**Requirement**
Please report the number of lines in the entries below that contain "type", with nothing added.

======== Data in this exercise ========

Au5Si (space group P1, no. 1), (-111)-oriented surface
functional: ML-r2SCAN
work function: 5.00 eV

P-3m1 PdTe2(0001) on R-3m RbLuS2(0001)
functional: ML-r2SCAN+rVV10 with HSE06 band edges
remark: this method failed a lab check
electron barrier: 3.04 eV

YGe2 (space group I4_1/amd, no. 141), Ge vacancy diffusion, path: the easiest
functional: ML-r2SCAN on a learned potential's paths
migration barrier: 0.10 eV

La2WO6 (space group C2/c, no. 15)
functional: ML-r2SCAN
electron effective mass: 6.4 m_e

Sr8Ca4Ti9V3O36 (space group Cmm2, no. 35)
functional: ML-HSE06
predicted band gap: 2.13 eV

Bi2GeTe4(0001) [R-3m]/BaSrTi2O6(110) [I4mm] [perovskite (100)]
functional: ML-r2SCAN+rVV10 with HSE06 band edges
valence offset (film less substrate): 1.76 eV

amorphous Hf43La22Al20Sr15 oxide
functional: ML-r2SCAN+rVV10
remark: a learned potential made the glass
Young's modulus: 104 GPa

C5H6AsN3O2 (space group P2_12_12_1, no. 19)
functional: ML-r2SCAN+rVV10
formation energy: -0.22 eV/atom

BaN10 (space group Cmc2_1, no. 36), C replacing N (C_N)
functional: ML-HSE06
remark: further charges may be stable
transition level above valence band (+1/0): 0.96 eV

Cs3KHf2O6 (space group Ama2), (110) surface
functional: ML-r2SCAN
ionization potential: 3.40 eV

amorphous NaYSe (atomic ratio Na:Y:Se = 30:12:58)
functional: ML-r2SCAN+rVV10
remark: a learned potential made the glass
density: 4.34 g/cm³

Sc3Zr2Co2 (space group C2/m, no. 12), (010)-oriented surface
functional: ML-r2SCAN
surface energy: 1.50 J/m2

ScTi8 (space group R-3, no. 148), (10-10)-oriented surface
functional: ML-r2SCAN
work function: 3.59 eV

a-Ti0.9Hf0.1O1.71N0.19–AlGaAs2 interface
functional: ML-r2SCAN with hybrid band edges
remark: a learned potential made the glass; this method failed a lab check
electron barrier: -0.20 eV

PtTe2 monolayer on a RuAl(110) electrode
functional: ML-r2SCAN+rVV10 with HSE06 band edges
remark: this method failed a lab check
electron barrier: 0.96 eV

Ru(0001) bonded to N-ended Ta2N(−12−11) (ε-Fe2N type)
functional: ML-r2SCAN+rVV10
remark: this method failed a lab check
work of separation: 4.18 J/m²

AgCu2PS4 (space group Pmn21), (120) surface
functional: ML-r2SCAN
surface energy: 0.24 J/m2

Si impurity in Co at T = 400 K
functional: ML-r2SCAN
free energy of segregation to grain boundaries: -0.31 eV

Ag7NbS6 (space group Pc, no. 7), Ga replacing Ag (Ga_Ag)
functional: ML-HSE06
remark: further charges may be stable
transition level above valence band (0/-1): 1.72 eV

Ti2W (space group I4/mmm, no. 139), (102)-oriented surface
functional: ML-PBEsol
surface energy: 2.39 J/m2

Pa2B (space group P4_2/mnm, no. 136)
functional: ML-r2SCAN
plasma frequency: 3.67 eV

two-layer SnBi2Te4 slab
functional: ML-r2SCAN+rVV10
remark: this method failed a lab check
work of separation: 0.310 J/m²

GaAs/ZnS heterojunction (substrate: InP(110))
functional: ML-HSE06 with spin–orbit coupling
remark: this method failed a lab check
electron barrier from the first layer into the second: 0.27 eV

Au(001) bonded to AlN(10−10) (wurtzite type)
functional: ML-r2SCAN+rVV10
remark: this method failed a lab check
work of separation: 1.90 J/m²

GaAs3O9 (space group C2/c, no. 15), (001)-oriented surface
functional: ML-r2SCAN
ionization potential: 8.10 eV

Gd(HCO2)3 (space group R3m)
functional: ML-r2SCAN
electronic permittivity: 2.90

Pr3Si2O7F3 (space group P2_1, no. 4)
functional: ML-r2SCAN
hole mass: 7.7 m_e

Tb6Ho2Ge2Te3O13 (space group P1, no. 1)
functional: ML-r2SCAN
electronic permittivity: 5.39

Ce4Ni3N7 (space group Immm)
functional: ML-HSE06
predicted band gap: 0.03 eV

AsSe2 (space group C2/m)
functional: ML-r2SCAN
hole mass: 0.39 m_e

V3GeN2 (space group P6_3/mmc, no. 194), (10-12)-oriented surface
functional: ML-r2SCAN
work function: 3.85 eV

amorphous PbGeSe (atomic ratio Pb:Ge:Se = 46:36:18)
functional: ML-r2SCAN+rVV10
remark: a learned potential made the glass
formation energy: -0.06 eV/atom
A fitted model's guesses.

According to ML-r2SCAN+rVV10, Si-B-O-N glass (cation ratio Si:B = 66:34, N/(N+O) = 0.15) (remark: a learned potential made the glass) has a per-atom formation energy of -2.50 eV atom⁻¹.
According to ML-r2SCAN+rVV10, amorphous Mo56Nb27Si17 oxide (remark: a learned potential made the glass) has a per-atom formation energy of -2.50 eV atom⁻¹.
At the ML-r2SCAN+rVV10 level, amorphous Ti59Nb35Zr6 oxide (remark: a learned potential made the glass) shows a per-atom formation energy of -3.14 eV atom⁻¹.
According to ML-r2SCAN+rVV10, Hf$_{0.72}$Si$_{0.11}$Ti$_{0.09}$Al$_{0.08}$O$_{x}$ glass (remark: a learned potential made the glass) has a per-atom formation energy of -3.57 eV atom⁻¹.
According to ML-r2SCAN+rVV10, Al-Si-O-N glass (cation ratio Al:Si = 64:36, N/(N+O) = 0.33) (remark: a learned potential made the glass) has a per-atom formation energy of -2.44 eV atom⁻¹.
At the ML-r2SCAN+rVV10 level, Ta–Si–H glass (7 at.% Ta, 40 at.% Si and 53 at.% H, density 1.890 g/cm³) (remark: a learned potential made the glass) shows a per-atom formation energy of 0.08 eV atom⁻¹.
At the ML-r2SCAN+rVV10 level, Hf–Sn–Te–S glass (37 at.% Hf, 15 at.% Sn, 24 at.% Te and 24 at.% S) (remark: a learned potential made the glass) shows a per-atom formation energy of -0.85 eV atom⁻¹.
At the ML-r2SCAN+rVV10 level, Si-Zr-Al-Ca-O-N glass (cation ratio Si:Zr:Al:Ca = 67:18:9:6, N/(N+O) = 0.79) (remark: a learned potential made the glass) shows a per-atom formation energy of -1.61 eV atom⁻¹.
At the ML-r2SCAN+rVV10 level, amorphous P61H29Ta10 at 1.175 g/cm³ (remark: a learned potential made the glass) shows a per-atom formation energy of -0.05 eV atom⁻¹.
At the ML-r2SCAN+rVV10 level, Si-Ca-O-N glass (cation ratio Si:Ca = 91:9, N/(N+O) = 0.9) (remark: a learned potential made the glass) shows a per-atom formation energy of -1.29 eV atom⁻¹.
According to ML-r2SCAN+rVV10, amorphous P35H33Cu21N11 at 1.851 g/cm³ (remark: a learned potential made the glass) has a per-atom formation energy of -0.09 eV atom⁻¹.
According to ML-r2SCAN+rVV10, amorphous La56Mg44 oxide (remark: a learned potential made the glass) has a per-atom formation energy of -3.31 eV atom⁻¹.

========

**Answer area**
2